◆ **WHAT IS EXPECTED**
Retype, word for word, every line from the one holding "splitting | 230 |" through the one holding "splitting | 324 |" in the entries below, both included, and only those lines.
*** RECORDS SUPPLIED
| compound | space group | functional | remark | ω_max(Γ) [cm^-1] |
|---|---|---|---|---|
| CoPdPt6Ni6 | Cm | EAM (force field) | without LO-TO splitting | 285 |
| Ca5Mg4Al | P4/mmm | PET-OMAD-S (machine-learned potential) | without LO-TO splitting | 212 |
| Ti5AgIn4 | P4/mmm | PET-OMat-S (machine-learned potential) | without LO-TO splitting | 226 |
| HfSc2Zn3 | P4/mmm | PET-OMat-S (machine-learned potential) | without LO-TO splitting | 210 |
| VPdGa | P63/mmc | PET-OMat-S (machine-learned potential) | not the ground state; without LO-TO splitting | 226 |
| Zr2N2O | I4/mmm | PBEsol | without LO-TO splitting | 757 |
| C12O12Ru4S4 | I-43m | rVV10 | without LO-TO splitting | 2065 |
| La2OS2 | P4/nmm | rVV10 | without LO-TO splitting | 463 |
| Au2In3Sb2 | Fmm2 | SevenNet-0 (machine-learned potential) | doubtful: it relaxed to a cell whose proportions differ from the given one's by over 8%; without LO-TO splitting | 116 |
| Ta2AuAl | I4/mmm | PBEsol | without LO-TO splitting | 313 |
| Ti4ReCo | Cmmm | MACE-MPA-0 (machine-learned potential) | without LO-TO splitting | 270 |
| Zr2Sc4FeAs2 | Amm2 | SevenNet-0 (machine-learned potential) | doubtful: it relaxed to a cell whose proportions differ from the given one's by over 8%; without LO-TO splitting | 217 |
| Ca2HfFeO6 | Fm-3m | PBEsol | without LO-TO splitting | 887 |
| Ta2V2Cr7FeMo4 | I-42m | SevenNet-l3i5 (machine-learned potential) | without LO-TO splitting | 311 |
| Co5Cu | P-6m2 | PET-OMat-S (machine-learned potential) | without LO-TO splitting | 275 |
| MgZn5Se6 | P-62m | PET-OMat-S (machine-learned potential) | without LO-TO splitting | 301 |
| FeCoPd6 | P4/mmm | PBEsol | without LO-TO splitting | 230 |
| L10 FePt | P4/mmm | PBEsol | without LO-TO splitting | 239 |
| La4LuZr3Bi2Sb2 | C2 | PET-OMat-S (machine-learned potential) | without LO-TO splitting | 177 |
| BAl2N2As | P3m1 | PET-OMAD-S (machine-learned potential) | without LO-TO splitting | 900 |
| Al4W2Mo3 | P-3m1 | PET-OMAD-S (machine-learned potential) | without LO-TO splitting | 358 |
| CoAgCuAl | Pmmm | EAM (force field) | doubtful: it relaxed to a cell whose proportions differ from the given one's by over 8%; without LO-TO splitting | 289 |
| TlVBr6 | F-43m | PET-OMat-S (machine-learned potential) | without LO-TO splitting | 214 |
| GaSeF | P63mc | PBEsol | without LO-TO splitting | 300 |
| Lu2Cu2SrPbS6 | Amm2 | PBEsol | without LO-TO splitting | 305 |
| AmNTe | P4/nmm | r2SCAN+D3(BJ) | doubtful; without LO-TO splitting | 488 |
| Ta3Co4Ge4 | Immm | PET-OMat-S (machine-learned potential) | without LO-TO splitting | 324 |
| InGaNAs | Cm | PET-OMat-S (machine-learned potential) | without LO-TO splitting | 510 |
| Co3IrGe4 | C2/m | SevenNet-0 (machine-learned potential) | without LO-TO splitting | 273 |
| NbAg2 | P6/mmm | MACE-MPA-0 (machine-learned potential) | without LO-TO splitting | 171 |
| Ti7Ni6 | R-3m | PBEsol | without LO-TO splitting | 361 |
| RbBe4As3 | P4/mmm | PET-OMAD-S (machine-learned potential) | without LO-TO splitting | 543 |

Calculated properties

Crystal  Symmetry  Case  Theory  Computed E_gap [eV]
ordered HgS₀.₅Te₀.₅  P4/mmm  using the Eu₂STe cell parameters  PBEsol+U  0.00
******
◆ **FINISHED EXERCISE**
| FeCoPd6 | P4/mmm | PBEsol | without LO-TO splitting | 230 |
| L10 FePt | P4/mmm | PBEsol | without LO-TO splitting | 239 |
| La4LuZr3Bi2Sb2 | C2 | PET-OMat-S (machine-learned potential) | without LO-TO splitting | 177 |
| BAl2N2As | P3m1 | PET-OMAD-S (machine-learned potential) | without LO-TO splitting | 900 |
| Al4W2Mo3 | P-3m1 | PET-OMAD-S (machine-learned potential) | without LO-TO splitting | 358 |
| CoAgCuAl | Pmmm | EAM (force field) | doubtful: it relaxed to a cell whose proportions differ from the given one's by over 8%; without LO-TO splitting | 289 |
| TlVBr6 | F-43m | PET-OMat-S (machine-learned potential) | without LO-TO splitting | 214 |
| GaSeF | P63mc | PBEsol | without LO-TO splitting | 300 |
| Lu2Cu2SrPbS6 | Amm2 | PBEsol | without LO-TO splitting | 305 |
| AmNTe | P4/nmm | r2SCAN+D3(BJ) | doubtful; without LO-TO splitting | 488 |
| Ta3Co4Ge4 | Immm | PET-OMat-S (machine-learned potential) | without LO-TO splitting | 324 |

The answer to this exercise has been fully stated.